> Aim of the exercise
Each line from the one holding "Si 12.236 12.972 10.763" through the final line of the data below is to be given again exactly, and no other line is to appear.

> Exercise materials
C 12.208 9.778 10.783
C 17.551 9.77 10.79
C 22.858 9.767 10.797
Si 10.429 10.435 10.777
Si 15.776 10.406 10.783
Si 21.089 10.396 10.791
Si 26.398 10.389 10.798
C 15.794 12.308 10.766
C 21.096 12.28 10.772
Si 17.578 12.928 10.765
Si 22.869 12.887 10.774
Si 12.236 12.972 10.763
C 22.9 14.759 10.756
C 23.666 -5.315 10.858
Si 20.058 -4.717 10.857
Si 25.444 -4.649 10.863
C 9.56 -3.081 10.879
C 14.667 -2.859 10.869
C 19.945 -2.824 10.878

> Task result
Si 12.236 12.972 10.763
C 22.9 14.759 10.756
C 23.666 -5.315 10.858
Si 20.058 -4.717 10.857
Si 25.444 -4.649 10.863
C 9.56 -3.081 10.879
C 14.667 -2.859 10.869
C 19.945 -2.824 10.878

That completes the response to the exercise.